The entries below hold a line with "N 11.14 6.432 9.726" and a line with "N 6.368 1.83 12.326". Return those lines and all that lie between them, exactly and only.

Data excerpts:

Segment Open

N 9.548 7.352 7.134
N -4.788 10.115 7.142
N -1.593 10.11 7.088
N 1.599 10.113 7.145
N 4.777 10.111 7.138
N 7.955 10.112 7.137
N -6.376 12.872 7.134
N -3.194 12.875 7.142
N 0.006 12.874 7.143
N 3.187 12.87 7.135
N 6.365 12.869 7.138
Ga -3.176 9.199 7.748
Ga -1.595 11.937 7.748
Ga 1.591 0.919 7.777
Ga 4.775 0.919 7.776
Ga 7.957 0.919 7.777
Ga 11.141 0.92 7.777
Ga 14.325 0.92 7.778
Ga -0.003 3.677 7.776
Ga 3.183 3.675 7.777
Ga 6.368 3.674 7.779
Ga 9.551 3.676 7.779
Ga 12.733 3.678 7.777
Ga -1.595 6.431 7.772
Ga 1.592 6.433 7.774
Ga 4.777 6.433 7.777
Ga 7.962 6.434 7.779
Ga 11.142 6.435 7.777
Ga -0.015 9.2 7.751
Ga 3.184 9.191 7.774
Ga 6.369 9.192 7.777
Ga 9.551 9.191 7.776
Ga 4.774 11.95 7.776
Ga 7.959 11.949 7.777
Ga -4.781 11.951 7.772
Ga 1.592 11.952 7.772
N 1.59 0.92 9.729
N 4.776 0.924 9.724
N 7.959 0.922 9.726
N 11.143 0.92 9.73
N 14.326 0.92 9.731
N -0.001 3.675 9.729
N 3.186 3.674 9.729
N 6.369 3.674 9.732
N 9.552 3.676 9.731
N 12.734 3.676 9.73
N -1.591 6.427 9.719
N 1.6 6.428 9.725
N 4.78 6.431 9.73
N 7.962 6.433 9.732
N 11.14 6.432 9.726
N -3.183 9.193 9.707
N -0.001 9.191 9.715
N 3.193 9.186 9.725
N 6.37 9.19 9.729
N 9.547 9.188 9.724
N -1.594 11.946 9.707
N 4.776 11.949 9.729
N 7.957 11.949 9.729
N -4.783 11.952 9.716
N 1.598 11.951 9.719
Ga 0 7.348 10.345
Ga 1.596 10.112 10.345
Ga 0.001 1.838 10.371
Ga 3.187 1.833 10.373
Ga 6.367 1.832 10.378
Ga 9.547 1.836 10.375
Ga 12.733 1.839 10.371
Ga -1.593 4.597 10.371
Ga 1.594 4.591 10.367
Ga 4.778 4.591 10.372
Ga 7.961 4.594 10.374
Ga 11.143 4.6 10.374
Ga -3.183 7.359 10.361
Ga 3.188 7.35 10.366
Ga 6.372 7.352 10.372
Ga 9.556 7.356 10.378
Ga -4.774 10.113 10.36
Ga -1.6 10.114 10.369
Ga 4.78 10.11 10.367
Ga 7.965 10.109 10.373
Ga -6.365 12.866 10.373
Ga -3.185 12.863 10.36
Ga -0.005 12.863 10.361
Ga 3.181 12.867 10.371
Ga 6.368 12.866 10.371
N -0.002 1.839 12.323
N 3.183 1.835 12.321
N 6.368 1.83 12.326
N 9.55 1.837 12.322
N 12.734 1.838 12.322
N -1.59 4.592 12.322
N 1.595 4.587 12.318
N 4.779 4.591 12.323
N 7.96 4.595 12.325
N 11.143 4.596 12.322
N -3.175 7.343 12.294
N 0.01 7.335 12.294
N 3.192 7.348 12.319
N 6.373 7.351 12.323
N 9.558 7.356 12.326
N -4.783 10.123 12.29
N -1.589 10.108 12.317
N 1.612 10.11 12.294
N 4.784 10.111 12.318
N 7.961 10.111 12.321
N -6.375 12.871 12.321
N -3.199 12.867 12.29
N 0.012 12.864 12.294
N 3.187 12.867 12.322
N 6.366 12.868 12.323
Ga 0.001 9.19 12.873
Ga 1.593 0.917 12.965
Ga 4.777 0.896 12.979
Ga 7.957 0.898 12.978
Ga 11.139 0.919 12.962
Ga 14.326 0.92 12.962
Ga -0.002 3.676 12.963
Ga 3.187 3.667 12.963
Ga 6.372 3.665 12.967
Ga 9.554 3.674 12.966
Ga 12.732 3.68 12.962
Ga -1.597 6.442 12.953
Ga 1.597 6.425 12.951
Ga 4.784 6.429 12.963
Ga 7.971 6.435 12.967
Ga 11.16 6.445 12.978
Ga -3.192 9.195 13.008
Ga 3.193 9.19 12.951
Ga 6.377 9.192 12.963
Ga 9.571 9.201 12.979
Ga -4.77 11.944 12.961
Ga 1.581 11.948 12.953
Ga 4.775 11.949 12.963
Ga 7.962 11.948 12.965
Ga -1.6 11.953 13.008
N 0.249 9.047 14.817
N -3.403 9.079 14.835
N -1.605 12.193 14.835
N 1.579 0.926 14.917
N 7.989 0.95 14.921
N 11.148 0.922 14.915
N 14.323 0.921 14.915
N 4.741 0.957 14.92
N -0.004 3.678 14.916
N 3.182 3.682 14.913
N 6.37 3.675 14.917
N 9.553 3.675 14.916
N 12.734 3.671 14.915
N -1.591 6.431 14.907
N 1.621 6.405 14.903
N 4.785 6.428 14.915
N 7.962 6.432 14.917
N 11.131 6.392 14.921
N 3.223 9.179 14.903
N 6.362 9.189 14.913
N 9.501 9.201 14.92
N 1.594 11.948 14.907
N -4.795 11.959 14.909
N 4.772 11.95 14.916
N 7.947 11.955 14.917
F -0.907 9.714 15.404
Ga 6.365 1.816 15.541
Ga -3.193 7.399 15.547
Ga 9.569 7.365 15.541
Ga -4.753 10.105 15.543
Ga -3.168 12.849 15.543
Ga -0.044 12.851 15.547
Ga 4.78 4.588 15.551
Ga 7.962 4.594 15.551
Ga 3.196 7.345 15.551
Ga 6.376 7.352 15.551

Segment Closed

Finished task
N 11.14 6.432 9.726
N -3.183 9.193 9.707
N -0.001 9.191 9.715
N 3.193 9.186 9.725
N 6.37 9.19 9.729
N 9.547 9.188 9.724
N -1.594 11.946 9.707
N 4.776 11.949 9.729
N 7.957 11.949 9.729
N -4.783 11.952 9.716
N 1.598 11.951 9.719
Ga 0 7.348 10.345
Ga 1.596 10.112 10.345
Ga 0.001 1.838 10.371
Ga 3.187 1.833 10.373
Ga 6.367 1.832 10.378
Ga 9.547 1.836 10.375
Ga 12.733 1.839 10.371
Ga -1.593 4.597 10.371
Ga 1.594 4.591 10.367
Ga 4.778 4.591 10.372
Ga 7.961 4.594 10.374
Ga 11.143 4.6 10.374
Ga -3.183 7.359 10.361
Ga 3.188 7.35 10.366
Ga 6.372 7.352 10.372
Ga 9.556 7.356 10.378
Ga -4.774 10.113 10.36
Ga -1.6 10.114 10.369
Ga 4.78 10.11 10.367
Ga 7.965 10.109 10.373
Ga -6.365 12.866 10.373
Ga -3.185 12.863 10.36
Ga -0.005 12.863 10.361
Ga 3.181 12.867 10.371
Ga 6.368 12.866 10.371
N -0.002 1.839 12.323
N 3.183 1.835 12.321
N 6.368 1.83 12.326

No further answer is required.